# Work to complete
Each line from the one that has "r2SCAN+rVV10 predicts that" through the final line of the listing is to be written out exactly, and no other line is.

# Data segment
━━━━━━━━
First-principles data

r2SCAN+rVV10 predicts that Ga2HfS4 (P63/mmc) has a total magnetic moment per atom of 0.00 Bohr magnetons per atom.
r2SCAN+rVV10 gives Ba2SrCl6 (P-62m) a total magnetic moment per atom of 0.00 Bohr magnetons per atom.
━━━━━━━━
# Answer space
r2SCAN+rVV10 predicts that Ga2HfS4 (P63/mmc) has a total magnetic moment per atom of 0.00 Bohr magnetons per atom.
r2SCAN+rVV10 gives Ba2SrCl6 (P-62m) a total magnetic moment per atom of 0.00 Bohr magnetons per atom.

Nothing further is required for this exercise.